◆ **TASK PROMPT**: "from" appears in how many lines of the entries? State only the number.

◆ **INPUT DATA**:
Estimates, from a fitted model

For each compound: ML-estimated melting point T_m [kelvin]; ML-estimated average volume per atom [Å³]; ML-estimated thermal conductivity [W/(m K)]; ML-estimated enthalpy of formation from the elements [eV/atom]; ML-estimated Debye temperature θ_D [K]
SbGe2 | 720, 24.1, 14.5, 0.00, 262
Tl6SBr4 | 650, 32.8, 0.325, -0.74, 100
Sr5N8 | 1200, 17.33, 2.96, -0.60, 339
CaAl2Ru2O8 | 1700, 11.40, 4.13, -2.38, 508
Dy3SI7 | 1100, 37.6, 0.61, -1.68, 128
Tb4Ni7Ge6 | 1600, 16.24, 15.4, -0.74, 337
Si3Ag2GeO9 | 1200, 12.48, 1.79, -2.29, 421
MgRu | 1500, 15.69, 39.5, -0.02, 359
YbIn4Rh2 | 1300, 20.0, 19.0, -0.59, 240
CuSnO3 | 1700, 11.75, 7.2, -1.44, 393
Ba0.35Sr0.65F2 | 1600, 17.43, 3.31, -4.20, 332
CaIrBr5 | 740, 30.3, 0.82, -1.17, 126
Gd6Au2Al (Immm, orthorhombic) | 1400, 27.0, 5.0, -0.55, 181
CaGe5O12Rb2 | 1400, 14.65, 2.00, -2.20, 397
K0.63Cs0.37Cl | 940, 34.3, 1.68, -2.28, 184
Na8PbO6 (R-3, rhombohedral) | 1200, 13.72, 3.49, -1.52, 402
Li3Ca4Mn2Re3O20 | 1400, 11.58, 1.87, -2.35, 423
NaPr3In6Pd3Au2 | 1200, 22.4, 15.2, -0.69, 193
Cs6AlCr4Br3Cl18 | 830, 29.4, 0.55, -1.82, 164
CaP | 1700, 24.3, 3.99, -1.23, 409
VCl5 | 320, 26.2, 1.28, -1.08, 169
ScNi13 | 1600, 11.57, 56, -0.15, 447
K1.86Cs0.14MoBr6 | 800, 31.5, 0.69, -1.33, 133
BiCu(PS3)2 | 860, 21.4, 1.17, -0.33, 233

◆ **YOUR SOLUTION**: 2